#### Problem statement
Filter this material down to the lines that hold "materials", copying each one.

-------- Material for the task

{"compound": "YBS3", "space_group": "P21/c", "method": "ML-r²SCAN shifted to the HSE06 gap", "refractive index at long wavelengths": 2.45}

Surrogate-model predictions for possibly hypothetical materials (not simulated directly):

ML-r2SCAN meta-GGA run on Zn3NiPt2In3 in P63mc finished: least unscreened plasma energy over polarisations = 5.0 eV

----------------
-------- Material for the task

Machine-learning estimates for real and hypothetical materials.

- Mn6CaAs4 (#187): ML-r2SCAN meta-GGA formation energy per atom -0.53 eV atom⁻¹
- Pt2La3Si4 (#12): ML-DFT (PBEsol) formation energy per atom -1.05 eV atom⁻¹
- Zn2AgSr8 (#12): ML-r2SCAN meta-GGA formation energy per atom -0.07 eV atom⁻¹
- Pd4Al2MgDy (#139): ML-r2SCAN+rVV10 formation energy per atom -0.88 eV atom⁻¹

----------------

#### Written solution
Surrogate-model predictions for possibly hypothetical materials (not simulated directly):
Machine-learning estimates for real and hypothetical materials.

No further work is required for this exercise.